## [About this task]
Write out exactly the lines below that run from the one containing "K 5.651 3.061 -13.92" through the one containing "Miller indices refer", both included, with no other lines.

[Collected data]
┄┄┄┄┄┄┄┄┄┄┄┄┄┄┄┄┄┄┄┄

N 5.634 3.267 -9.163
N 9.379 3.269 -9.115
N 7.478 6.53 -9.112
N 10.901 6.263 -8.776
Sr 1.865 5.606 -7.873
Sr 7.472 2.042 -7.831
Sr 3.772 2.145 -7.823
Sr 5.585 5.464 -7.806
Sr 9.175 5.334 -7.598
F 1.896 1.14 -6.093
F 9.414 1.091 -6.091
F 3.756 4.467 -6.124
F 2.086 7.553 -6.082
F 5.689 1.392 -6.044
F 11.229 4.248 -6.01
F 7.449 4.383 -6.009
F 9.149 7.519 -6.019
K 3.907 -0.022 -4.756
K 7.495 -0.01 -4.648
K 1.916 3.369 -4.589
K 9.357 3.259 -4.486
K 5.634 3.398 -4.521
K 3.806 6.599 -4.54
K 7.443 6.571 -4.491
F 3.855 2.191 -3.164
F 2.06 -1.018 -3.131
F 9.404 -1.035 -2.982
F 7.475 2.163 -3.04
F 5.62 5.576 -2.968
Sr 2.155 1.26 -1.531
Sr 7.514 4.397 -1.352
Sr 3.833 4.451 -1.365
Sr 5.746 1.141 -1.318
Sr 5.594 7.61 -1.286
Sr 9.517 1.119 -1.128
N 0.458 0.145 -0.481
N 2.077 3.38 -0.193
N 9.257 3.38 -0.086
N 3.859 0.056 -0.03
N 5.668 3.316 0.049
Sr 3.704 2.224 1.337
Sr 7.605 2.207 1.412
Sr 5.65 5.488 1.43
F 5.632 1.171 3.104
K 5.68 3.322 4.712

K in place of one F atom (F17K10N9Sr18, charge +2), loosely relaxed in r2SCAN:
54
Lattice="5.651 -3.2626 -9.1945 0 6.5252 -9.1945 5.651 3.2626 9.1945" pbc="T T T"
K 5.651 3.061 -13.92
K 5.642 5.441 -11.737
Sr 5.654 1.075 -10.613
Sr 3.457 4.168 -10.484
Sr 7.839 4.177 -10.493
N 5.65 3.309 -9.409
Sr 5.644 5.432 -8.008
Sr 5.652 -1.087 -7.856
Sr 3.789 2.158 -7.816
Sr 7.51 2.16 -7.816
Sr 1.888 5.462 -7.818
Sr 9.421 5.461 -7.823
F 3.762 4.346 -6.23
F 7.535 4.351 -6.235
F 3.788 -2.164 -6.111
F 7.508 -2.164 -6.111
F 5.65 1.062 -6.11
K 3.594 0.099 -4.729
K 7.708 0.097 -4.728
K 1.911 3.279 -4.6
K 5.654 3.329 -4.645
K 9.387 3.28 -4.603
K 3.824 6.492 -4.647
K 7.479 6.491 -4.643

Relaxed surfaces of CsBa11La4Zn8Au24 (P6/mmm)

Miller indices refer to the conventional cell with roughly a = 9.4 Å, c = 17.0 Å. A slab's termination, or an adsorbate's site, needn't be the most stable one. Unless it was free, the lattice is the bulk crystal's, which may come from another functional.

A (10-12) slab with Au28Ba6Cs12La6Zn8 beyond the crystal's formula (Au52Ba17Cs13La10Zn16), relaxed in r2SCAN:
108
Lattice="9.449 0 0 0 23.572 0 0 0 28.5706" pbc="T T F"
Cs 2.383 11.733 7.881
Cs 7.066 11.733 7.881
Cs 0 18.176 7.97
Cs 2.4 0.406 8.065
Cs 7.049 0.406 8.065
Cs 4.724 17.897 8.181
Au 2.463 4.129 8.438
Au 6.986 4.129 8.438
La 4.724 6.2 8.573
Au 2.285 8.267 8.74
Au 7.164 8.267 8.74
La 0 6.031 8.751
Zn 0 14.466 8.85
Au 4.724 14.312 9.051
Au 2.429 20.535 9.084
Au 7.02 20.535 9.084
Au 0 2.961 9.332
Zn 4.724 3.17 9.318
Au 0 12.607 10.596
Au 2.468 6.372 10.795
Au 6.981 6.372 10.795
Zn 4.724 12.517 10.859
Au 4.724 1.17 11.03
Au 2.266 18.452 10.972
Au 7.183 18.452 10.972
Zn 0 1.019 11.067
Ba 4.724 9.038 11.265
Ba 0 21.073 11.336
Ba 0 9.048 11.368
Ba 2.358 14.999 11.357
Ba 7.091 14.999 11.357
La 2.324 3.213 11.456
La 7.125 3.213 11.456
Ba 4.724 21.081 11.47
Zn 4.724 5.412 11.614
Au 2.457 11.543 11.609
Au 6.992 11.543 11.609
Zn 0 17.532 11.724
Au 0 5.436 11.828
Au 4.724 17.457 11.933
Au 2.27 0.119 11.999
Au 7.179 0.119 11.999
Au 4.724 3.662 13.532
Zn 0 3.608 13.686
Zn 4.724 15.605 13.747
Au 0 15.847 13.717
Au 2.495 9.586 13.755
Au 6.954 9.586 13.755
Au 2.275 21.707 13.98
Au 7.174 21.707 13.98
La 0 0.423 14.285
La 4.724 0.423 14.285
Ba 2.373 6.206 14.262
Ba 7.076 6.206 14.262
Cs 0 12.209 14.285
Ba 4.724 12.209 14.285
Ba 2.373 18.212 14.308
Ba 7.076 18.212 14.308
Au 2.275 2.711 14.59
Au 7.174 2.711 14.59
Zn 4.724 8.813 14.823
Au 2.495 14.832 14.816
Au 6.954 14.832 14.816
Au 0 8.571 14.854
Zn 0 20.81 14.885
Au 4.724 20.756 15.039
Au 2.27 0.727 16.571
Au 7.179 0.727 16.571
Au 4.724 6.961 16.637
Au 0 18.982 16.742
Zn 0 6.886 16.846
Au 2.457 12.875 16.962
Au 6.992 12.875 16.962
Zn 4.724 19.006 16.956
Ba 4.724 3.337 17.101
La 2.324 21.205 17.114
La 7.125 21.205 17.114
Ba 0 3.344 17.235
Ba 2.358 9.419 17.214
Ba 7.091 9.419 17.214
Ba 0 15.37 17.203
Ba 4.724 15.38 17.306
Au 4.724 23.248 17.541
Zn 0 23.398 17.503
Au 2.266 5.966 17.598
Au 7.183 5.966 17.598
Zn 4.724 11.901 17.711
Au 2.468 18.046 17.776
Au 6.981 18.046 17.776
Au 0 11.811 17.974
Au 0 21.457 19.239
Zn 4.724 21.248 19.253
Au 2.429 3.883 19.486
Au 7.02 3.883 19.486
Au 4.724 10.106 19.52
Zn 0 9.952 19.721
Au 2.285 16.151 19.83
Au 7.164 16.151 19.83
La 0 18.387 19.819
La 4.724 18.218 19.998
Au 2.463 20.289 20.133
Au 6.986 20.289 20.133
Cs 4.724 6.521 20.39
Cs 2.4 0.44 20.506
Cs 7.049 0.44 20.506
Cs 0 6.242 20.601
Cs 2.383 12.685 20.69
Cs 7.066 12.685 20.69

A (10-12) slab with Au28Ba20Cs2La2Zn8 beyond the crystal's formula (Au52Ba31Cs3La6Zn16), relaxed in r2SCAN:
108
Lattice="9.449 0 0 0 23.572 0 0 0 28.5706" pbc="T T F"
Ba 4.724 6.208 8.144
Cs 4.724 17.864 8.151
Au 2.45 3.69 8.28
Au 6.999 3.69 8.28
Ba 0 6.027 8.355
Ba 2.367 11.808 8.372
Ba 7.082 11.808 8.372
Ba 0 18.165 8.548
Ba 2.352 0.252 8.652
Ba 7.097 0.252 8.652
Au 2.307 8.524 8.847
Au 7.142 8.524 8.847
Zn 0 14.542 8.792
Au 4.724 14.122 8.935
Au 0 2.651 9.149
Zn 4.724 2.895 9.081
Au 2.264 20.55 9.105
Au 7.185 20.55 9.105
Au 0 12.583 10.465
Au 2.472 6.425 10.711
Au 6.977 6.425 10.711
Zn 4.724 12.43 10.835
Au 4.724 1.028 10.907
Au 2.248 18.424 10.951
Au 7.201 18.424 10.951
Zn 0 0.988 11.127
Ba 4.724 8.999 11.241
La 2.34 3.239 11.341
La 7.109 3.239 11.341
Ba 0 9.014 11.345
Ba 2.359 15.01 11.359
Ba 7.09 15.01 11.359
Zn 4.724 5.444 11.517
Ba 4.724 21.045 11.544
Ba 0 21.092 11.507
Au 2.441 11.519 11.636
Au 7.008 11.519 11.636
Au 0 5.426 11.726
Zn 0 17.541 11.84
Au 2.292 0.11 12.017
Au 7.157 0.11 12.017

┄┄┄┄┄┄┄┄┄┄┄┄┄┄┄┄┄┄┄┄

## [Solution to this task]
K 5.651 3.061 -13.92
K 5.642 5.441 -11.737
Sr 5.654 1.075 -10.613
Sr 3.457 4.168 -10.484
Sr 7.839 4.177 -10.493
N 5.65 3.309 -9.409
Sr 5.644 5.432 -8.008
Sr 5.652 -1.087 -7.856
Sr 3.789 2.158 -7.816
Sr 7.51 2.16 -7.816
Sr 1.888 5.462 -7.818
Sr 9.421 5.461 -7.823
F 3.762 4.346 -6.23
F 7.535 4.351 -6.235
F 3.788 -2.164 -6.111
F 7.508 -2.164 -6.111
F 5.65 1.062 -6.11
K 3.594 0.099 -4.729
K 7.708 0.097 -4.728
K 1.911 3.279 -4.6
K 5.654 3.329 -4.645
K 9.387 3.28 -4.603
K 3.824 6.492 -4.647
K 7.479 6.491 -4.643

Relaxed surfaces of CsBa11La4Zn8Au24 (P6/mmm)

Miller indices refer to the conventional cell with roughly a = 9.4 Å, c = 17.0 Å. A slab's termination, or an adsorbate's site, needn't be the most stable one. Unless it was free, the lattice is the bulk crystal's, which may come from another functional.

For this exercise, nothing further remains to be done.